## WORK INSTRUCTION
Word for word, repeat each line of the listing below.
___ MATERIAL SHOWN ___
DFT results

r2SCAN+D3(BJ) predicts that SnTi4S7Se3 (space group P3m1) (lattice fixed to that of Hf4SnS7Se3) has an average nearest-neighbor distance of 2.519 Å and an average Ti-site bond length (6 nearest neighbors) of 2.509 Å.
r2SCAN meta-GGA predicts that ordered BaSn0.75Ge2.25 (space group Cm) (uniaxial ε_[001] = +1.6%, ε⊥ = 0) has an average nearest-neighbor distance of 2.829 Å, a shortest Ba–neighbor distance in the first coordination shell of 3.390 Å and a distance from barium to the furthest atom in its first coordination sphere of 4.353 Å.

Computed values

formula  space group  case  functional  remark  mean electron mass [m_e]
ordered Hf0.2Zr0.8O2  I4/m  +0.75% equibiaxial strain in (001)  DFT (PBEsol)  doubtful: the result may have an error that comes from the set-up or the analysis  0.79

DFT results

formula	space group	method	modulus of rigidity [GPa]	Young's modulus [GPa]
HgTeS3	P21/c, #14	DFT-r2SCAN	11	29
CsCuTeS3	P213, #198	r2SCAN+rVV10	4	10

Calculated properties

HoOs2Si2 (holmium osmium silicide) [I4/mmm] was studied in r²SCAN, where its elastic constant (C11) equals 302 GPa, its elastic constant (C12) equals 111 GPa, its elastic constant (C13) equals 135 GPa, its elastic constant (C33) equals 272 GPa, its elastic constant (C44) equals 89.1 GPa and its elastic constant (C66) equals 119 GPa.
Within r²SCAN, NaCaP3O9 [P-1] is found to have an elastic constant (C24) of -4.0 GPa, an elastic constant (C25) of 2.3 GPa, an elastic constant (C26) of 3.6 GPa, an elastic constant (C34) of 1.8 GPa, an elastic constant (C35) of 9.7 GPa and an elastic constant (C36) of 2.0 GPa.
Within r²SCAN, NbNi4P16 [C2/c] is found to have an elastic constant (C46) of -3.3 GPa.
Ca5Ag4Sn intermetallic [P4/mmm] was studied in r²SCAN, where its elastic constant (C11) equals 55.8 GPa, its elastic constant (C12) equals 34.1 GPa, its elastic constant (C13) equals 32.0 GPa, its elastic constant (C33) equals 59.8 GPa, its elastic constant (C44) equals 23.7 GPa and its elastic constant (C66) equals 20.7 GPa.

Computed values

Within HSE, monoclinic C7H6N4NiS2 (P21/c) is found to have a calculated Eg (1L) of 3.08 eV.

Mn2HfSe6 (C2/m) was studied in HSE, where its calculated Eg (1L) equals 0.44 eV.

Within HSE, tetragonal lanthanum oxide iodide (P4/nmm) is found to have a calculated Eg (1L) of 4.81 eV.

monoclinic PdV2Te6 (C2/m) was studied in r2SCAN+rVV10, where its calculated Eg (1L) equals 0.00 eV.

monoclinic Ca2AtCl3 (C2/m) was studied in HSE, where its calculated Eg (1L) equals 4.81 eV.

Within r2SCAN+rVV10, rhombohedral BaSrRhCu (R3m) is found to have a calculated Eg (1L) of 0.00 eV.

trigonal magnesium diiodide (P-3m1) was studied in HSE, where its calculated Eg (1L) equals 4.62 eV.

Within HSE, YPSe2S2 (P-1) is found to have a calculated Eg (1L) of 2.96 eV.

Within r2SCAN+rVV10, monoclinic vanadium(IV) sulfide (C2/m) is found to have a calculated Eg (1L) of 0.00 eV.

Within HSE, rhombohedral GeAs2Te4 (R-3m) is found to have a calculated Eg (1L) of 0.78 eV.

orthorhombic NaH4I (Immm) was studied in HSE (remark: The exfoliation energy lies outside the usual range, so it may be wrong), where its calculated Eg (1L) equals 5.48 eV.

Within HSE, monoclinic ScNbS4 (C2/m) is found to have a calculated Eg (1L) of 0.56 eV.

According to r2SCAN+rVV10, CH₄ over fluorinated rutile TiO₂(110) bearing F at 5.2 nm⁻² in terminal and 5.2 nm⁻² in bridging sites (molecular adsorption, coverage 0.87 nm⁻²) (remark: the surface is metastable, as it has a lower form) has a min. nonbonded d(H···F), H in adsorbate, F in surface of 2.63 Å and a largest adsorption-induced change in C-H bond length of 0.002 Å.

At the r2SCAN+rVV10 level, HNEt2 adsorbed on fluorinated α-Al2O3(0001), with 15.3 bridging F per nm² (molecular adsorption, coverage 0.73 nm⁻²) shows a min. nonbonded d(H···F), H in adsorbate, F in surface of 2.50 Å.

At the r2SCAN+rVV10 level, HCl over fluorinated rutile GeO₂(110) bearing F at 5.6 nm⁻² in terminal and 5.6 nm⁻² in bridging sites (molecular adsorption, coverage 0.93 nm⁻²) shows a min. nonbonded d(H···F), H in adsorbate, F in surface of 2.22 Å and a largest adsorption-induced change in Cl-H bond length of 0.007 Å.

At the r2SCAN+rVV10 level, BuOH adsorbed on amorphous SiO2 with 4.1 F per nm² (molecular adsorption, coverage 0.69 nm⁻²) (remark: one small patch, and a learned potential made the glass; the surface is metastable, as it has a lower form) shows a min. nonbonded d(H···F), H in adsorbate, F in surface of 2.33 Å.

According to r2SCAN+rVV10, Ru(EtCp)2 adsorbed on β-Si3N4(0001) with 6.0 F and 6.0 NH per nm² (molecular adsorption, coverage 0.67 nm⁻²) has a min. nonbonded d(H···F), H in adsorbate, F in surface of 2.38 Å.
___
## YOUR SOLUTION
DFT results

r2SCAN+D3(BJ) predicts that SnTi4S7Se3 (space group P3m1) (lattice fixed to that of Hf4SnS7Se3) has an average nearest-neighbor distance of 2.519 Å and an average Ti-site bond length (6 nearest neighbors) of 2.509 Å.
r2SCAN meta-GGA predicts that ordered BaSn0.75Ge2.25 (space group Cm) (uniaxial ε_[001] = +1.6%, ε⊥ = 0) has an average nearest-neighbor distance of 2.829 Å, a shortest Ba–neighbor distance in the first coordination shell of 3.390 Å and a distance from barium to the furthest atom in its first coordination sphere of 4.353 Å.

Computed values

formula  space group  case  functional  remark  mean electron mass [m_e]
ordered Hf0.2Zr0.8O2  I4/m  +0.75% equibiaxial strain in (001)  DFT (PBEsol)  doubtful: the result may have an error that comes from the set-up or the analysis  0.79

DFT results

formula	space group	method	modulus of rigidity [GPa]	Young's modulus [GPa]
HgTeS3	P21/c, #14	DFT-r2SCAN	11	29
CsCuTeS3	P213, #198	r2SCAN+rVV10	4	10

Calculated properties

HoOs2Si2 (holmium osmium silicide) [I4/mmm] was studied in r²SCAN, where its elastic constant (C11) equals 302 GPa, its elastic constant (C12) equals 111 GPa, its elastic constant (C13) equals 135 GPa, its elastic constant (C33) equals 272 GPa, its elastic constant (C44) equals 89.1 GPa and its elastic constant (C66) equals 119 GPa.
Within r²SCAN, NaCaP3O9 [P-1] is found to have an elastic constant (C24) of -4.0 GPa, an elastic constant (C25) of 2.3 GPa, an elastic constant (C26) of 3.6 GPa, an elastic constant (C34) of 1.8 GPa, an elastic constant (C35) of 9.7 GPa and an elastic constant (C36) of 2.0 GPa.
Within r²SCAN, NbNi4P16 [C2/c] is found to have an elastic constant (C46) of -3.3 GPa.
Ca5Ag4Sn intermetallic [P4/mmm] was studied in r²SCAN, where its elastic constant (C11) equals 55.8 GPa, its elastic constant (C12) equals 34.1 GPa, its elastic constant (C13) equals 32.0 GPa, its elastic constant (C33) equals 59.8 GPa, its elastic constant (C44) equals 23.7 GPa and its elastic constant (C66) equals 20.7 GPa.

Computed values

Within HSE, monoclinic C7H6N4NiS2 (P21/c) is found to have a calculated Eg (1L) of 3.08 eV.

Mn2HfSe6 (C2/m) was studied in HSE, where its calculated Eg (1L) equals 0.44 eV.

Within HSE, tetragonal lanthanum oxide iodide (P4/nmm) is found to have a calculated Eg (1L) of 4.81 eV.

monoclinic PdV2Te6 (C2/m) was studied in r2SCAN+rVV10, where its calculated Eg (1L) equals 0.00 eV.

monoclinic Ca2AtCl3 (C2/m) was studied in HSE, where its calculated Eg (1L) equals 4.81 eV.

Within r2SCAN+rVV10, rhombohedral BaSrRhCu (R3m) is found to have a calculated Eg (1L) of 0.00 eV.

trigonal magnesium diiodide (P-3m1) was studied in HSE, where its calculated Eg (1L) equals 4.62 eV.

Within HSE, YPSe2S2 (P-1) is found to have a calculated Eg (1L) of 2.96 eV.

Within r2SCAN+rVV10, monoclinic vanadium(IV) sulfide (C2/m) is found to have a calculated Eg (1L) of 0.00 eV.

Within HSE, rhombohedral GeAs2Te4 (R-3m) is found to have a calculated Eg (1L) of 0.78 eV.

orthorhombic NaH4I (Immm) was studied in HSE (remark: The exfoliation energy lies outside the usual range, so it may be wrong), where its calculated Eg (1L) equals 5.48 eV.

Within HSE, monoclinic ScNbS4 (C2/m) is found to have a calculated Eg (1L) of 0.56 eV.

According to r2SCAN+rVV10, CH₄ over fluorinated rutile TiO₂(110) bearing F at 5.2 nm⁻² in terminal and 5.2 nm⁻² in bridging sites (molecular adsorption, coverage 0.87 nm⁻²) (remark: the surface is metastable, as it has a lower form) has a min. nonbonded d(H···F), H in adsorbate, F in surface of 2.63 Å and a largest adsorption-induced change in C-H bond length of 0.002 Å.

At the r2SCAN+rVV10 level, HNEt2 adsorbed on fluorinated α-Al2O3(0001), with 15.3 bridging F per nm² (molecular adsorption, coverage 0.73 nm⁻²) shows a min. nonbonded d(H···F), H in adsorbate, F in surface of 2.50 Å.

At the r2SCAN+rVV10 level, HCl over fluorinated rutile GeO₂(110) bearing F at 5.6 nm⁻² in terminal and 5.6 nm⁻² in bridging sites (molecular adsorption, coverage 0.93 nm⁻²) shows a min. nonbonded d(H···F), H in adsorbate, F in surface of 2.22 Å and a largest adsorption-induced change in Cl-H bond length of 0.007 Å.

At the r2SCAN+rVV10 level, BuOH adsorbed on amorphous SiO2 with 4.1 F per nm² (molecular adsorption, coverage 0.69 nm⁻²) (remark: one small patch, and a learned potential made the glass; the surface is metastable, as it has a lower form) shows a min. nonbonded d(H···F), H in adsorbate, F in surface of 2.33 Å.

According to r2SCAN+rVV10, Ru(EtCp)2 adsorbed on β-Si3N4(0001) with 6.0 F and 6.0 NH per nm² (molecular adsorption, coverage 0.67 nm⁻²) has a min. nonbonded d(H···F), H in adsorbate, F in surface of 2.38 Å.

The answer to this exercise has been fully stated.